Going down the data below, set down exactly the line with "Cu -1.785 9.627 -2.905" and each line after it through the line with "Hf -0.007 6.398 -0.047"; no other lines.

Content starts

Relaxed point defects in HfMgCu2O4 (P2/m)

Each is one defect in a periodic cell, named by the atoms that it adds and removes. Nearby atoms may have rearranged, and its site needn't be the most stable one. Unless it was free, the lattice is the bulk crystal's, which may come from another functional.

Cu in place of one O atom (Cu19Hf9Mg9O35, charge +2, atomic moments summing to 0.7 μB), loosely relaxed in r2SCAN:
72
Lattice="0 9.6296 0 7.2517 3.2099 -5.703 -9.0802 3.2099 -5.7173" pbc="T T T"
O -2.695 8.002 -10.43
O -2.682 11.23 -10.416
O -2.749 14.43 -10.44
Cu -0.385 5.539 -8.773
Cu -2.462 7.856 -8.599
Cu -0.009 9.91 -8.617
Cu -2.689 11.27 -8.588
Cu 0.008 12.759 -8.609
Cu 2.586 14.415 -8.613
Cu -2.772 14.454 -8.603
Cu 0.258 7.649 -8.281
O -2.785 4.779 -6.765
O 2.652 4.812 -6.777
O 0.017 6.394 -6.801
O -5.363 6.465 -6.799
O -2.69 8.004 -6.766
O -5.382 9.574 -6.805
O 0.039 9.648 -6.775
O -2.774 11.262 -6.763
O 0.009 12.814 -6.768
O 5.413 12.829 -6.768
O 5.484 6.399 -6.731
O 2.669 8.041 -6.744
O 5.456 9.622 -6.733
O 2.661 11.201 -6.747
O -5.533 12.842 -6.646
Mg -6.277 4.96 -5.851
Mg -6.289 11.092 -5.862
Mg -6.32 8.026 -5.787
Hf -3.595 9.611 -5.782
Hf -3.659 3.196 -5.685
Mg -0.928 4.78 -5.72
Mg 4.488 4.839 -5.717
Hf -3.592 6.43 -5.739
Hf 1.801 6.405 -5.728
Mg 4.522 8.017 -5.712
Hf 1.801 9.631 -5.658
Mg -0.921 11.247 -5.714
Mg 4.476 11.184 -5.707
Hf 1.804 12.83 -5.74
Mg -0.924 8.019 -5.645
O -1.879 3.204 -4.7
O 3.596 3.207 -4.745
O -4.521 4.849 -4.714
O 0.915 4.805 -4.726
O -1.828 6.387 -4.711
O 3.582 6.417 -4.741
O -7.26 6.478 -4.745
O -4.476 8.03 -4.723
O 0.91 8.006 -4.69
O -7.277 9.609 -4.743
O -1.832 9.639 -4.732
O 3.582 9.611 -4.656
O -4.532 11.181 -4.739
O 0.926 11.247 -4.669
Cu -1.816 3.218 -2.864
Cu 3.64 3.216 -2.912
Cu 0.873 4.817 -2.892
Cu -4.521 4.87 -2.877
Cu -1.817 6.375 -2.87
Cu 3.59 6.399 -2.913
Cu -4.546 7.999 -2.885
Cu -1.785 9.627 -2.905
Cu 0.951 8.092 -2.838
Cu 3.51 9.624 -2.801
Cu 0.975 11.14 -2.819
O 0.87 4.805 -1.06
O 0.944 1.528 -0.95
O 0.924 8.073 -0.975
Hf -0.158 9.613 -0.104
Hf 0.001 3.207 -0.018
Hf -0.007 6.398 -0.047

Cu in place of one O atom (Cu19Hf9Mg9O35, charge -2, atomic moments summing to 0.8 μB), loosely relaxed in r2SCAN:
72
Lattice="0 9.6296 0 7.2517 3.2099 -5.703 -9.0802 3.2099 -5.7173" pbc="T T T"
Hf -1.925 12.86 -11.118
O -2.782 11.076 -10.453
O -2.662 8.035 -10.398
O -2.761 14.65 -10.429
Cu 2.145 8.398 -8.68
Cu 0.055 6.508 -8.58
Cu 0.038 9.632 -8.582
Cu 2.574 10.73 -8.551
Cu -2.736 11.767 -8.645
Cu -5.294 12.9 -8.64
Cu -0.277 12.882 -8.55
Cu -2.794 14.069 -8.574
Cu -5.428 6.407 -8.477
Cu -2.75 7.943 -8.539
O 2.642 4.851 -6.771
O 5.457 6.34 -6.793
O -2.652 10.983 -6.828
O 0.034 6.448 -6.733
O -2.804 7.949 -6.676
O 2.689 7.935 -6.73
O -5.437 9.636 -6.748
O -0.047 9.606 -6.731
O 5.486 9.651 -6.651
O 2.723 11.371 -6.75
O -5.472 12.904 -6.749
O -0.001 12.871 -6.714
O 5.418 12.903 -6.729
O -2.803 4.993 -6.635
O -5.369 6.364 -6.601
Hf -3.537 12.763 -6.292
Hf 1.855 9.648 -5.941
Mg 4.512 7.998 -5.761
Hf 1.792 3.241 -5.721
Mg -6.395 4.813 -5.683
Mg 4.524 4.821 -5.677
Mg -0.928 4.861 -5.726
Hf 1.799 6.459 -5.66
Mg -0.921 8.037 -5.706
Mg -6.381 8.071 -5.709
Hf -3.643 9.635 -5.693
Mg -6.356 11.245 -5.711
Mg -0.904 11.178 -5.728
Mg 4.509 11.298 -5.691
Hf -3.664 6.445 -5.444
O -1.854 3.161 -4.79
O 3.545 9.654 -4.77
O 0.938 11.214 -4.761
O -4.469 11.295 -4.811
O -7.318 3.232 -4.717
O 0.905 4.831 -4.656
O 3.611 6.398 -4.694
O -7.347 6.451 -4.725
O 0.949 8.092 -4.696
O -1.843 9.612 -4.668
O -7.272 9.669 -4.691
O 3.548 3.261 -4.621
O -1.768 6.466 -4.628
O -4.565 8.146 -4.645
Cu -3.408 4.127 -3.878
Cu -4.478 1.859 -2.942
Cu -1.645 2.904 -2.917
Cu 3.579 6.379 -2.859
Cu -1.77 9.703 -2.851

Content ends

## Response area
Cu -1.785 9.627 -2.905
Cu 0.951 8.092 -2.838
Cu 3.51 9.624 -2.801
Cu 0.975 11.14 -2.819
O 0.87 4.805 -1.06
O 0.944 1.528 -0.95
O 0.924 8.073 -0.975
Hf -0.158 9.613 -0.104
Hf 0.001 3.207 -0.018
Hf -0.007 6.398 -0.047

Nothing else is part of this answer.